> _EXERCISE BRIEF_: Take the data below and copy exactly the lines starting at the one with "At the r2SCAN+rVV10 level, C18H20N2O6S2" and finishing at the one with "According to r2SCAN meta-GGA, Au12Zn3In", both included.

> _DATASET EXCERPTS_:
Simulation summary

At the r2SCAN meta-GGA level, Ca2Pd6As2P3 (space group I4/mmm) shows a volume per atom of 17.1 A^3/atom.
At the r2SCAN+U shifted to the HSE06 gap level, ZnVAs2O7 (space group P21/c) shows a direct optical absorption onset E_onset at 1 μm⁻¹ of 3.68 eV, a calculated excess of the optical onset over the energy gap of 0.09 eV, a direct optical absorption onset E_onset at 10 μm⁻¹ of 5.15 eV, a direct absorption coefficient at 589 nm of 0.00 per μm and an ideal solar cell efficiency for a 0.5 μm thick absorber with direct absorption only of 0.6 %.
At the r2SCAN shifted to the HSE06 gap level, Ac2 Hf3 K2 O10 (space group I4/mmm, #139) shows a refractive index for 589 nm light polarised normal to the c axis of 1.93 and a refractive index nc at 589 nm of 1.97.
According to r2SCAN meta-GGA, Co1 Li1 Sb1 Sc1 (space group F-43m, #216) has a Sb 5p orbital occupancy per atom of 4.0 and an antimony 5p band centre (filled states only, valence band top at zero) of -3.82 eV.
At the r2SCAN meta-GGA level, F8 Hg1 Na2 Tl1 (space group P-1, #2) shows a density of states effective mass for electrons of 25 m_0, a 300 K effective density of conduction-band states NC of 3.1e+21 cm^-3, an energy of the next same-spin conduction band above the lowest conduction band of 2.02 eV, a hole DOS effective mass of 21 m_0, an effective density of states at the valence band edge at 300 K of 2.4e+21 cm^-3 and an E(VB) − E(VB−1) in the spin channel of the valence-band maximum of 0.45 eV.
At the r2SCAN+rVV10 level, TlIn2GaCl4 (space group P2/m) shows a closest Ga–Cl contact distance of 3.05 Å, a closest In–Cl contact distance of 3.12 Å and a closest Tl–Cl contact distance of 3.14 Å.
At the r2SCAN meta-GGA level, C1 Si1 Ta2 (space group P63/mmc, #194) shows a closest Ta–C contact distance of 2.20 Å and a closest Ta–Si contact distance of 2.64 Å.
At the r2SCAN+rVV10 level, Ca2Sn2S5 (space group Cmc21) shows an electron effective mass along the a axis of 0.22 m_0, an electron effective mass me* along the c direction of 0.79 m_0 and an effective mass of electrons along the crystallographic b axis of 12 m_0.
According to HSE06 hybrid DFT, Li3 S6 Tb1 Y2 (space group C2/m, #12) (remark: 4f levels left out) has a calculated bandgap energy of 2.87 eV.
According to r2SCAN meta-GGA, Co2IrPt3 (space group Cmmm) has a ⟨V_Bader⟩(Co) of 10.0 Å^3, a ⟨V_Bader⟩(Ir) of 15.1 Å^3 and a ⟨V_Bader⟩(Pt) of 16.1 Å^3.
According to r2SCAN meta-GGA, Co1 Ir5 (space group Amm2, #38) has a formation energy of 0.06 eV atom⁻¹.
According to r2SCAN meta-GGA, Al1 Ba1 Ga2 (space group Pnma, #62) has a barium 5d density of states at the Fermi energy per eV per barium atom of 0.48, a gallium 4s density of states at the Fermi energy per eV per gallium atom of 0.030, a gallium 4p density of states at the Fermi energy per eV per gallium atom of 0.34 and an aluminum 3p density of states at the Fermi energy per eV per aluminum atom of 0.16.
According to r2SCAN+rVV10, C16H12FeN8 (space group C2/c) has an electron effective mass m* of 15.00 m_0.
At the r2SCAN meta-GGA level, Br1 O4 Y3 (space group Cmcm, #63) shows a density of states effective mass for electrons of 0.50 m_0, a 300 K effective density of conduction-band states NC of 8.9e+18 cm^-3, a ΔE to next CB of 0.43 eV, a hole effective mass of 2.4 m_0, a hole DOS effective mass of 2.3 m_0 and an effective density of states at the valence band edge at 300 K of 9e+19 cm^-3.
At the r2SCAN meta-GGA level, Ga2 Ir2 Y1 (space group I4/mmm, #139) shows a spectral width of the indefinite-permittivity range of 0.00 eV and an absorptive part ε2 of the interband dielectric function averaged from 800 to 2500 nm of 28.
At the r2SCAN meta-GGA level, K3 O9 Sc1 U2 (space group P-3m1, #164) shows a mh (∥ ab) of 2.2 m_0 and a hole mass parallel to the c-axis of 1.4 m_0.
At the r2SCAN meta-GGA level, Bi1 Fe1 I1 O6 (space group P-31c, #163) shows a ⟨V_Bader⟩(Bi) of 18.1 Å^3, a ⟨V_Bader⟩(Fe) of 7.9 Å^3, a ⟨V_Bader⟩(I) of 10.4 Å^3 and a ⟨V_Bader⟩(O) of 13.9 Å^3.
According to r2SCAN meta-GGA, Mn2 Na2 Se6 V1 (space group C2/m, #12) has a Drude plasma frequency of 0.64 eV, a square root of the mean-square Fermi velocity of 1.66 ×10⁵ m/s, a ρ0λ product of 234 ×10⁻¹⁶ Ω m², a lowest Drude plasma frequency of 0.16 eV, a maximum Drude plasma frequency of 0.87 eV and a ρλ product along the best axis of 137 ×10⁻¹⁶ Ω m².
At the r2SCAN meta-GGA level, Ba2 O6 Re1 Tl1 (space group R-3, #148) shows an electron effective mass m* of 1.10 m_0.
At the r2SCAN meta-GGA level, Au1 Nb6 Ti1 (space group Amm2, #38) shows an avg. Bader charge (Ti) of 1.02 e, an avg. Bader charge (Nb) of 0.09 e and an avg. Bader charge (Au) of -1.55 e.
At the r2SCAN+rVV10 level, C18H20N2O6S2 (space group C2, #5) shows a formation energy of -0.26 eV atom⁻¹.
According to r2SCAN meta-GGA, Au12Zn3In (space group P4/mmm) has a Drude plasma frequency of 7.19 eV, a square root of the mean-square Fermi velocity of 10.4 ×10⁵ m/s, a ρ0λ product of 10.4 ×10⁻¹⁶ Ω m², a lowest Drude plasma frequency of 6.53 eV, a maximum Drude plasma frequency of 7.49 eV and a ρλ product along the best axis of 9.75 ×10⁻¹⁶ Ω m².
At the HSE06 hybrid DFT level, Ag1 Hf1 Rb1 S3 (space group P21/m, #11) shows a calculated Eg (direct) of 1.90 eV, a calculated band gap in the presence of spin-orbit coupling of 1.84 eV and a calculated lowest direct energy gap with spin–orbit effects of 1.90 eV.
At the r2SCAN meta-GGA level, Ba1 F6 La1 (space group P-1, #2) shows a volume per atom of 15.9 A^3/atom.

> _WRITTEN ANSWER_:
At the r2SCAN+rVV10 level, C18H20N2O6S2 (space group C2, #5) shows a formation energy of -0.26 eV atom⁻¹.
According to r2SCAN meta-GGA, Au12Zn3In (space group P4/mmm) has a Drude plasma frequency of 7.19 eV, a square root of the mean-square Fermi velocity of 10.4 ×10⁵ m/s, a ρ0λ product of 10.4 ×10⁻¹⁶ Ω m², a lowest Drude plasma frequency of 6.53 eV, a maximum Drude plasma frequency of 7.49 eV and a ρλ product along the best axis of 9.75 ×10⁻¹⁶ Ω m².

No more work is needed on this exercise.